WHAT YOU WILL DO:
Return the run of lines below that opens with the line containing "CdZn3S3Te; P3m1; -;" and closes with the line containing "NaAlH2; Cmcm; -;", keeping each one exact.

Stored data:
"""

Computed values

| formula | symmetry | case | theory | remark | result | experiment |
|---|---|---|---|---|---|---|
| InAlTe3 | C2/m | - | PET-MAD-S 1.6+D3(BJ) (machine-learned potential) | - | E_form -0.42 eV atom⁻¹ | - |
| Ga₂Se₂Te | I4₁md | (100)-plane biaxial strain: +1.5% | DFT (PBEsol) | - | ε(0) 9.9 | - |
| Ag₃Zn₂Al | Cmmm | - | r2SCAN meta-GGA | - | D_calc 8.512 g/cc; average distance from each atom to its closest neighbor 2.722 Å; average Ag-site bond length (first coordination sphere) 2.814 Å | - |
| MoSiGe | P3₂12 | (0001)-plane biaxial strain: -0.75% | HISS | - | calculated energy band gap 0.65 eV | - |
| YZr₂N₃ | P3̄m1 | - | DFT (PBEsol) | - | B0 235 GPa | - |
| ZrZn₂Ge | P4/mmm | - | HSE06 hybrid DFT | - | second-order elastic constant C13 64.03 GPa; second-order elastic constant C33 158.8 GPa; second-order elastic constant C44 65.52 GPa; Hill-averaged Poisson ratio 0.252; polycrystalline longitudinal elastic wave velocity vl 5.112 km/s; polycrystalline shear wave velocity 2.944 km/s | - |
| HfPt₈ | I4/mmm | - | r2SCAN meta-GGA | - | calculated energy band gap 0.00 eV | - |
| MgAu₄Sn | F4̄3m | - | r2SCAN meta-GGA | - | average DOS within approximately ±0.4 eV of the Fermi level 0.330 states/eV per atom; max. Γ phonon freq. (computed cell) 217.0 cm⁻¹ | - |
| Fr₂Ga₂P₂O | C2/m | - | DFT (PBEsol) | - | B0 32 GPa | - |
| NbW | Cmme | - | r2SCAN meta-GGA | - | polycrystalline shear wave velocity 2.480 km/s; Debye temperature from elastic constants 323.6 K | - |
| AuAg₄In₃ | P6̄m2 | - | HSEsol | doubtful | average DOS within approximately ±0.2 eV of the Fermi level 0.340 states/eV per atom | - |
| In2GaAlP4 | R3m | - | r2SCAN meta-GGA | - | unit cell dimension a 4.017 Å; unit-cell edge length c 39.50 Å; D_calc 4.062 g/cc; average distance from each atom to its closest neighbor 2.411 Å | - |
| NaAgPtCl6 | P312 | - | SevenNet-0 (machine-learned potential) | - | lowest Γ-point phonon frequency excluding acoustic modes (imaginary reported as negative) 38.35 cm⁻¹ | - |
| Ga₅Al₂As₄Sb₃ | R3m | (101̄0)-plane biaxial strain: -1.5% | r2SCAN meta-GGA | - | average volume per atom 24.9 Å^3/atom | - |
| AlGa₃P₂Sb₂ | C2 | - | HSE06 hybrid DFT | - | max. Γ phonon freq. (computed cell) 424.9 cm⁻¹; Al₂PSb–Ga₂PSb mixing energy (I4̄2d endmembers as reference) 2.073 meV per atom | - |
| Re₃SnGe₂ | P6/mmm | - | r2SCAN meta-GGA | - | E_form 0.39 eV atom⁻¹ | - |
| CuTaN₂ | R3̄m | - | r2SCAN meta-GGA | - | electron band mass 0.34 m₀ | - |
| RhNiCu₂ | Fm3̄m | - | WC | - | E_form 0.15 eV atom⁻¹ | - |
| CdY₃N | Pmmm | - | DFT (PBEsol) | - | E_form -0.85 eV atom⁻¹ | - |
| As₂S₃ | Pnma | - | rev-vdW-DF2 | doubtful: it includes the strain energy of another functional's geometry | E_form -0.21 eV atom⁻¹ | As2S3 (orpiment, P21/c): formation enthalpy = -88.7 kJ/mol (single crystal, 298 K) |
| SrSiP₂ | I4̄2d | - | HSE06 hybrid DFT | - | E_form -0.76 eV atom⁻¹ | - |
| ScInAl₂O₆ | P3̄m1 | - | HISS | - | average volume per atom 10.4 Å^3/atom | - |
| YPt₄In | F4̄3m | - | DFT (PBEsol) | - | average DOS within approximately ±0.2 eV of the Fermi level 0.571 states/eV per atom; shear modulus (VRH average) 66.91 GPa; Hill-averaged Young's modulus 179.2 GPa; second-order elastic constant C11 246.9 GPa; second-order elastic constant C12 154.8 GPa; second-order elastic constant C44 85.98 GPa | - |
| NbCo₂Cu | Fm3̄m | (001)-plane biaxial strain: +1.5% | HSE06 hybrid DFT | - | average DOS within approximately ±0.2 eV of the Fermi level 0.182 states/eV per atom; mean Fermi speed 3.685 10⁵ m/s; energy difference ΔE with respect to the unstrained lattice 4.364 meV per atom; average in-plane normal stress (+ tensile, − compressive) 3.776 GPa | - |
| La₂Pd₂Si | Immm | - | DFT (PBEsol) | - | E_form -0.85 eV atom⁻¹ | - |
| Pb3MgS4 | Amm2 | - | DFT-LDA | - | directionally averaged hole effective mass (harmonic mean) 0.198 m₀ | - |
| YSc₂InN₄ | Pmmm | - | DFT (PBEsol) | - | lowest Γ-point phonon frequency excluding acoustic modes (imaginary reported as negative) 88.28 cm⁻¹ | - |
| YMgB₄ | P6/mmm | (2+2) SL | r2SCAN meta-GGA | - | D_calc 3.993 g/cc; average distance from each atom to its closest neighbor 2.093 Å; unit cell dimension a 3.191 Å; unit-cell edge length c 14.75 Å; mean interatomic distance between yttrium and its 12 nearest neighbouring atoms 2.680 Å; mean interatomic distance between magnesium and its 12 nearest neighbouring atoms 2.535 Å | - |
| AgCu₅ | P4/mmm | under 20 GPa | DFT-LDA | - | average DOS within approximately ±0.2 eV of the Fermi level 0.279 states/eV per atom | - |
| LaSc2AlN4 | R3m | - | PET-OMAD-S (machine-learned potential) | - | average volume per atom 11.9 Å^3/atom | - |
| PdInNiSn₂ | P3m1 | - | HSE06 hybrid DFT | - | calculated energy band gap 0.00 eV | - |
| MnGa₂O₄ | I4̄ | - | HSE06 hybrid DFT | - | E_form -1.90 eV atom⁻¹ | - |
formula; space group; system; method; remark; result; expt.
HfNiGa; I4mm; -; PBEsol; -; bulk modulus K 150 GPa; -
TaPt2Cu; I4/mmm; -; PBEsol; -; "lowest zone-centre optic mode frequency (negative when imaginary) 121.8 cm-1; basal-plane ρ_e-ph at room temperature 28.02 μΩ cm; ρ_ph(300 K) along c 21.27 μΩ cm; λ_ep 0.197; electron mean free path λ (300 K) 12.86 nm"; -
Fr2TlIn3Cl6; Amm2; -; PBEsol; -; "mean electronic dielectric constant ε_∞ 3.979; direction-averaged n(0) 1.995"; -
AuBiTe2; R-3m; on the lattice of InBiTe2; HSE06; -; lowest zone-centre optic mode frequency (negative when imaginary) -61.25 cm-1; -
YCu3Al2; P6/mmm; -; PET-OMat-S (machine-learned potential); without LO-TO splitting; maximum zone-center phonon frequency (no LO-TO splitting) 344 cm-1; -
HfCo3; Pm-3m; -; LDA; -; magnetization M 0.16 Bohr magnetons per atom; HfCo3 (C15, Fd-3m): saturation moment per atom = 0.09 μB
ScCuS2; R-3m; -; r²SCAN; doubtful: two programs disagree under PBEsol; birefringence (n_e − n_o) 0.139; -
ZrSb2; P4/nmm; -; HSE06; -; density of states within about 0.2 eV of the Fermi energy 0.347 states/eV per atom; -
ordered BeZn0.5Cd0.5Se2; I-4; -; HSE06+BSE; -; real part of the complex refractive index at 589 nm with excitonic effects 2.796; -
PNO2H6; C2/m; -; mTASK; -; density of states within about 0.2 eV of the Fermi energy 0.516 states/eV per atom; -
LaTaC2; R-3m; -; HSE06; -; formation energy per atom -0.26 eV atom⁻¹; -
Nb2VMn3Al6; Imm2; -; LAK; doubtful; hole conductivity effective mass (directional harmonic mean) 0.504 m_0; -
Sr2Cu2MgO2Se2; I4/mmm; -; PBEsol; without LO-TO splitting; maximum zone-center phonon frequency (no LO-TO splitting) 561 cm-1; -
KRhF6; R-3; at 10 GPa; HSE06; doubtful; calculated bandgap energy 1.77 eV; -
ZnTaN2; P4/mmm; -; r²SCAN; -; "(ρλ)_ab 10.73 10⁻¹⁶ Ω m²; ρλ figure of merit for c-axis transport 13.16 10⁻¹⁶ Ω m²"; -
MgHf3N; Pm-3m; -; PBEsol; -; "Hill-averaged Poisson ratio 0.282; polycrystalline longitudinal elastic wave velocity v_l 4.765 km s⁻¹; transverse acoustic velocity v_T in polycrystalline form 2.625 km s⁻¹; Debye characteristic temperature from elastic data 337.1 K"; -
AsOCl; P4/nmm; on the lattice of SbOCl; RS-DDH; -; calculated bandgap energy 2.26 eV; -
FrNa3I4; Cmmm; -; PBEsol; without LO-TO splitting; maximum zone-center phonon frequency (no LO-TO splitting) 149 cm-1; -
Ag2GaInS4; I-4; -; PET-OMAD-S (machine-learned potential); -; "C44 18.50 GPa; Hill-averaged Poisson ratio 0.388; polycrystalline longitudinal elastic wave velocity v_l 4.154 km s⁻¹; transverse acoustic velocity v_T in polycrystalline form 1.779 km s⁻¹; Debye characteristic temperature from elastic data 212.4 K"; -
NaCaIrH6; F-43m; -; N12; without LO-TO splitting; maximum zone-center phonon frequency (no LO-TO splitting) 2083 cm-1; -
In2Sb2Te3Se3; Pm; -; r²SCAN+D3(BJ); doubtful; electron band mass 0.22 m_0; -
Ca2N2F; C2/c; +1% biaxial strain in the (001) plane; HSE06; -; calculated bandgap energy 0.00 eV; -
CdZn3S3Te; P3m1; -; PET-MAD-S 1.6 (machine-learned potential); -; "VRH shear modulus G 24.77 GPa; isotropic Young's modulus in the Voigt–Reuss–Hill (VRH) scheme 65.51 GPa; C11 93.63 GPa; C12 45.90 GPa; C13 39.47 GPa; C33 118.0 GPa"; -
NaAlH2; Cmcm; -; LAK; -; calculated bandgap energy 1.09 eV; -
Ba2HfSe4; I4/mmm; +1.5% biaxial strain in the (001) plane; PET-OMAD-S+D3(BJ) (machine-learned potential); -; "strain energy per atom 5.010 meV/atom; mean in-plane stress (negative in compression) 1.763 GPa"; -
Na2PtI6; R-3; +1.5% uniaxial strain along [11-20]; rVV10; -; volume per atom 35.2 Å³ per atom; -
ZrRuFeSi; F-43m; -; AM05; -; formation energy per atom -0.65 eV atom⁻¹; -
La3ZnIn2; P4/mmm; -; BEEF-vdW; -; density of states within about 0.4 eV of the Fermi energy 0.927 states/eV per atom; -
SbAsS3; Pmn21; -; rVV10; -; volume per atom 24.2 Å³ per atom; -
AgLi2PS4; I-42m; +6.75% shear strain between [100] and [001]; HSE06; -; lowest zone-centre optic mode frequency (negative when imaginary) 54.49 cm-1; -
WRu2Zn; P4/mmm; -; HSE06; without LO-TO splitting; maximum zone-center phonon frequency (no LO-TO splitting) 230 cm-1; -
Ba2BeN2; I4/mmm; -1.5% uniaxial strain along [100]; PBEsol+D3(BJ); doubtful; "mean electronic dielectric constant ε_∞ 6.896; direction-averaged n(0) 2.626"; -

"""

TASK ANSWER:
CdZn3S3Te; P3m1; -; PET-MAD-S 1.6 (machine-learned potential); -; "VRH shear modulus G 24.77 GPa; isotropic Young's modulus in the Voigt–Reuss–Hill (VRH) scheme 65.51 GPa; C11 93.63 GPa; C12 45.90 GPa; C13 39.47 GPa; C33 118.0 GPa"; -
NaAlH2; Cmcm; -; LAK; -; calculated bandgap energy 1.09 eV; -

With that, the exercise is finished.